§ **HOW TO COMPLETE THIS TASK**:
Verbatim, and with nothing else, reproduce the data below from its first line through the line containing "ρ_m 8.6 g/cm3".

[Collected data]
+++++
A fitted model's guesses

formula, space group, system, theory, remark, result
trigonal CoCr4Te8, P-3m1, -, ML-DFT-r2SCAN, -, G 24 GPa
fcc Pd (110)/tetragonal ScVO4 (101) stack, -, -, ML-r2SCAN+rVV10 with HSE06 band edges, this method failed a lab check, electron Schottky barrier 0.9 eV
orthorhombic CaC2O4, Pmna, H_i, ML-r2SCAN with HSE06 band edges, further charges may be stable, (0/1-) thermodynamic transition level above the valence band edge 4.1 eV
orthorhombic K2MgZnP2 (010) surface, Ibam, -, ML-r2SCAN+rVV10, -, surface energy 0.3 J m⁻²
monoclinic CeY3S6, P2_1/m, -, ML-r2SCAN+rVV10, -, bulk modulus B_0 77 GPa
amorphous Eu31Al25Ta24Si20 oxide, -, -, ML-DFT-r2SCAN, a learned potential made the glass, energy of formation (E_form) -3.1 eV per atom
orthorhombic Pu3Si2Ge5F35, Pmma, -, ML-r2SCAN+U, -, formation energy from the elements -3.2 eV per atom
"In0.5625Al0.125Ga0.3125As/In0.8125Al0.1875As0.0625P0.9375 heterojunction, (001) orientation, at the in-plane lattice constant of In0.375Al0.625As", -, -, ML-HSE06 with spin–orbit coupling, this method failed a lab check, conduction band offset (In0.8125Al0.1875As0.0625P0.9375 relative to In0.5625Al0.125Ga0.3125As) 0.4 eV
1L PtS2/Co (10-10), -, -, ML-r2SCAN+rVV10, -, ideal work of separation (unrelaxed) 2.1 J m⁻²
tetragonal MgFeS2, P-4m2, 300 K, ML-r2SCAN+rVV10, -, isotopically pure κ_ph 18 W m⁻¹ K⁻¹
Zn2BeO3, Imm2, -, "ML-HSE06 with spin-orbit coupling where it matters, averaged at 300 K, over all directions", -, direction-averaged hole mass from HSE06 1.3 m₀
"a-Zr–Ni–Ta (57 at.% Zr, 26 at.% Ni and 17 at.% Ta)", -, -, ML-DFT-r2SCAN, a learned potential made the glass, mass density ρ_m 8.6 g/cm3
cubic Ni21TlB20, Pm-3m, -, ML-DFT-r2SCAN, -, predicted band-gap energy 0.0 eV
"non-crystalline Ge–As–Te (9 at.% Ge, 7 at.% As and 84 at.% Te)", -, -, ML-r2SCAN+rVV10, a learned potential made the glass, mass density ρ_m 5.6 g/cm3
"non-crystalline Ge–Sb–Se–S (32 at.% Ge, 18 at.% Sb, 37 at.% Se and 13 at.% S)", -, -, ML-r2SCAN+D3, a learned potential made the glass, predicted band gap (tail states excluded) 1.4 eV
"In0.125Al0.25Ga0.625Sb/GaSb0.875As0.125 heterojunction, (001) orientation, at the in-plane lattice constant of AlSb", -, -, ML-HSE06 with spin–orbit coupling, this method failed a lab check, valence band offset (In0.125Al0.25Ga0.625Sb relative to GaAs0.125Sb0.875) -0.1 eV
monoclinic Pt4OC (100) surface, P2_1/c, -, ML-r2SCAN+rVV10, -, E_vac − E_F 5.8 eV
orthorhombic Be2AlPN4, Pnma, -, ML-r2SCANh, -, ε_∞ 4.1
trigonal TlAgRhF6, P312, -, ML-r2SCAN+rVV10, -, predicted band-gap energy 0.0 eV
orthorhombic TmY2Te4 (190) surface, Cmcm, -, ML-r2SCAN+rVV10, -, surface energy 0.6 J m⁻²
tetragonal Cu2ZnGeS4, I-42m, "N_S, at the chemical potential limit most favorable to the defect", ML-r2SCAN with HSE06 band edges, further charges may be stable, energy of defect formation with the Fermi level at the gap centre 2.3 eV
In0.1875Ga0.8125As0.6875Sb0.3125/AlSb on GaSb(001), -, -, ML-HSE06 with spin–orbit coupling, this method failed a lab check, conduction band offset (AlSb relative to In0.1875Ga0.8125As0.6875Sb0.3125) 1.1 eV
monoclinic TaNbSiTe4, P2_1/c, -, ML-r2SCAN+rVV10, -, G 28 GPa
"CaSnO3/Ag0.5K0.5TaO3 heterojunction, (001) orientation, at the in-plane lattice constant of Na0.5Ag0.5NbO3", -, -, an ML model of a dielectric-dependent hybrid with spin–orbit coupling, this method failed a lab check, valence band offset (CaSnO3 relative to K0.5Ag0.5TaO3) -1.0 eV
monoclinic SrTiV2O8 (110) surface, C2/m, -, ML-r2SCAN+rVV10, -, surface energy 0.8 J m⁻²
non-crystalline phosphorus silicon oxide (Si/(P+Si) = 0.31), -, -, ML-r2SCAN+rVV10, a learned potential made the glass, mass density ρ_m 2.5 g/cm3
HfOs on BAs(001), -, -, ML-r2SCAN with HSE06 band edges, this method failed a lab check, electron Schottky barrier 1.1 eV
triclinic CaCu(CO3)2 (010) surface, P-1, -, ML-DFT-r2SCAN, -, IP 6.4 eV
Al2GeO5, P-1, -, ML-DFT-HSE06, -, formation energy from the elements -2.6 eV per atom
monoclinic CuSnO3 (001) surface, P2_1/c, from the bulk band edges, ML-DFT-r2SCAN, -, IP 6.4 eV
monoclinic Cu2CdSnSe2S2, C2, Dy_Cd, ML-r2SCAN with HSE06 band edges, further charges may be stable; 4f levels left out, (1+/0) thermodynamic transition level above the valence band edge 0.8 eV
hexagonal Ag2MnSnS4, P6_3, Al_Mn, ML-r2SCAN+rVV10 with HSE06 band edges, further charges may be stable, (0/1-) thermodynamic transition level above the valence band edge 1.7 eV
Learned estimates of DFT results for materials that may not exist.

ML-DFT-LDA gives a neutral indium vacancy defect in K₂InSiBiAu₂ (space group #2) (In-rich) a defect formation energy of 1.53 eV.
ML-DFT (r2SCAN) gives Zr₁₅Sc₄In₈ (space group #193) a plasma frequency of 1.96 eV.
ML-DFT (r2SCAN) gives amorphous 59.9TiO₂–33.2GeO₂–7Al₂O₃ (mol%) (remark: a learned potential made the glass) a static dielectric constant of 15.7.
an ML model of the study of a defect (r²SCAN, against HSE06's band edges, with one trapped carrier's self-interaction removed) gives manganese at the tin position in SrSnO₃ (space group #62) (remark: further charges may be stable) a defect's formation energy in mid-gap, under the growth that favours it of 0.43 eV.
ML-hybrid DFT (HSE06) gives the (101) facet of CaGaO₂Br (space group #4) (from the bulk band edges) an ionization energy of 7.75 eV.
ML-DFT (r2SCAN) gives Hf₂ZrSn (space group #123) a shear modulus of 48.5 GPa.
an ML model of a learned potential gives amorphous Si49Ta41Mg10 oxide a density of 4.39 g/cm³.
an ML model of a dielectric-dependent hybrid + SOC gives Sr0.5Pb0.5SnO3/Ba0.5Sr0.5ZrO3 on LaAl0.25Sc0.75O3(001) (remark: this method failed a lab check) an electron barrier from the first layer into the second of 1.26 eV.
ML-r²SCAN with HSE06 band edges gives antimony at the tin position in CdSnAsP (space group #24) (in the growth that favours it most) (remark: further charges may be stable) a formation energy with Fermi level in mid gap of 0.63 eV.
ML-r²SCAN+rVV10 gives Cu₃Sn(100) grown on Cu₂GeTe₃(121) (remark: this method failed a lab check) a work of separation of 1.04 J/m².
ML-DFT (r2SCAN) predicts that Mg₁₃Se₇S₆ (space group #173) has an estimated band gap of 3.46 eV.
ML-r²SCAN+rVV10 gives amorphous 45.6SiO₂–37.4HfO₂–17La₂O₃ (mol%) (remark: a learned potential made the glass) a density of 5.78 g/cm³.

Output of a DFT surrogate for real and hypothetical materials (not simulated directly):

## Bi₄Au₃La₃ (I-43d), Ba_{Au}
ML-HSE06 results
remark: further charges may be stable
trap level E_t − E_v (+/0): 0.75 eV

## Mg₂NaRbAs₂ (P3)
ML-r2SCAN+rVV10 results
electron band mass: 0.162 m_0

## FeMn₃B₄ (Pm)
ML-GGA-PBEsol results
intrinsic resistivity at 300 K: 41.7 μΩ-cm

## Y₂TeO₂ (Immm), calculated at 300 K
ML-r2SCAN+rVV10 results
κ_lat without phonon-isotope scattering: 7.4 W/mK

## RhTiCa (P4/nmm)
ML-PBEsol + spin-orbit coupling results
intrinsic resistivity at 300 K: 63 μΩ-cm

## Pm-3n Nb₃Ge(110) on Pbam Bi₂Al₄O₉(010)
ML-r2SCAN+rVV10 with HSE06 band edges results
remark: this method failed a lab check
n-type Schottky barrier: 0.89 eV

## BaIr4As12 (Im-3)
ML-r2SCAN+rVV10 results
shear modulus: 80 GPa

## PbAsVO₅ (C2/m), (110) surface, from the bulk band edges
ML-r²SCAN results
IP: 5.17 eV

## amorphous Si79Sc11Y10 oxide
an ML model of a learned potential results
ρ: 2.58 g/cm^3

## C₆H₅ClN₂O₂ (P-1)
ML-r2SCAN+rVV10 results
hole eff. mass: 6.4 m_0

## amorphous Al–B–O (26.4 at.% Al, 13.6 at.% B and 60 at.% O)
ML-r2SCAN+rVV10 results
remark: a learned potential made the glass
Young's modulus of elasticity: 119 GPa

## Sr0.5Ca0.5Zr0.75Ti0.25O3/SrHfO3 on Sr0.5Ca0.5SnO3(001)
an ML model of a dielectric-dependent hybrid + spin-orbit coupling results
remark: this method failed a lab check
conduction-band offset (second layer minus the first layer): 1.35 eV

## Ba3InN (Amm2), (111) surface
ML-r²SCAN results
E_vac − E_F: 2.40 eV

## Pd(111)/SrHfO₃(001) (orthorhombic perovskite structure) stack
ML-r2SCAN+rVV10 with HSE06 band edges results
n-type Schottky barrier: 2.73 eV

## Fm-3m NdTe(100) with a Pbca HfO₂(010) overlayer
ML-r2SCAN+rVV10 results
remark: this method failed a lab check
work of separation: 1.52 J/m2

## Gd3YSc3BiO12 (R-3)
ML-r²SCAN results
total (electronic + ionic) dielectric constant: 29.5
+++++
§ **REPLY**:
A fitted model's guesses

formula, space group, system, theory, remark, result
trigonal CoCr4Te8, P-3m1, -, ML-DFT-r2SCAN, -, G 24 GPa
fcc Pd (110)/tetragonal ScVO4 (101) stack, -, -, ML-r2SCAN+rVV10 with HSE06 band edges, this method failed a lab check, electron Schottky barrier 0.9 eV
orthorhombic CaC2O4, Pmna, H_i, ML-r2SCAN with HSE06 band edges, further charges may be stable, (0/1-) thermodynamic transition level above the valence band edge 4.1 eV
orthorhombic K2MgZnP2 (010) surface, Ibam, -, ML-r2SCAN+rVV10, -, surface energy 0.3 J m⁻²
monoclinic CeY3S6, P2_1/m, -, ML-r2SCAN+rVV10, -, bulk modulus B_0 77 GPa
amorphous Eu31Al25Ta24Si20 oxide, -, -, ML-DFT-r2SCAN, a learned potential made the glass, energy of formation (E_form) -3.1 eV per atom
orthorhombic Pu3Si2Ge5F35, Pmma, -, ML-r2SCAN+U, -, formation energy from the elements -3.2 eV per atom
"In0.5625Al0.125Ga0.3125As/In0.8125Al0.1875As0.0625P0.9375 heterojunction, (001) orientation, at the in-plane lattice constant of In0.375Al0.625As", -, -, ML-HSE06 with spin–orbit coupling, this method failed a lab check, conduction band offset (In0.8125Al0.1875As0.0625P0.9375 relative to In0.5625Al0.125Ga0.3125As) 0.4 eV
1L PtS2/Co (10-10), -, -, ML-r2SCAN+rVV10, -, ideal work of separation (unrelaxed) 2.1 J m⁻²
tetragonal MgFeS2, P-4m2, 300 K, ML-r2SCAN+rVV10, -, isotopically pure κ_ph 18 W m⁻¹ K⁻¹
Zn2BeO3, Imm2, -, "ML-HSE06 with spin-orbit coupling where it matters, averaged at 300 K, over all directions", -, direction-averaged hole mass from HSE06 1.3 m₀
"a-Zr–Ni–Ta (57 at.% Zr, 26 at.% Ni and 17 at.% Ta)", -, -, ML-DFT-r2SCAN, a learned potential made the glass, mass density ρ_m 8.6 g/cm3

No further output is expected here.